**Exercise description**
From the entries below, please gather each line containing the string "band".
##############################
- Sc3Hf2NbN6 [P-4m2]: ML-r2SCAN predicted energy gap 0.00 eV
- RbNa₂Pb₃Be₃In₃Se₁₂ [Imma]: ML-r2SCAN electronic dielectric constant 8.5
- Na2GeSi [I-4c2], temperature: 300: ML-r2SCAN r2SCAN-BTE orientationally averaged lattice thermal conductivity at 300 K in the isotopically pure limit 0.76 W/m·K
- chalcopyrite CuBS₂ (101)/chalcopyrite CaGeN₂ (001) heterostructure: ML-r²SCAN+rVV10 with HSE06 band edges valence band lineup (CuBS₂ measured from CaGeN₂) 0.60 eV
- LaYCuRu₂S₂O₁₄ [P3], calculated at 300 K: ML-r2SCAN isotopically pure κ_ph 1.91 W/m·K
- GeVS₄ (100) surface [I-4]: ML-r2SCAN E_vac − E_VBM 5.86 eV
- Ba₂Sn(PO₄)₂ [C2/m]: ML-r2SCAN predicted energy gap 3.99 eV
- A15 Nb₃Te (111)/cubic Gd₂O₃ (110) contact: ML-r²SCAN+rVV10 with HSE06 band edges (remark: this method failed a lab check; 4f levels left out) E_c − E_F at the interface 1.20 eV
##############################
**Task answer**
- chalcopyrite CuBS₂ (101)/chalcopyrite CaGeN₂ (001) heterostructure: ML-r²SCAN+rVV10 with HSE06 band edges valence band lineup (CuBS₂ measured from CaGeN₂) 0.60 eV
- A15 Nb₃Te (111)/cubic Gd₂O₃ (110) contact: ML-r²SCAN+rVV10 with HSE06 band edges (remark: this method failed a lab check; 4f levels left out) E_c − E_F at the interface 1.20 eV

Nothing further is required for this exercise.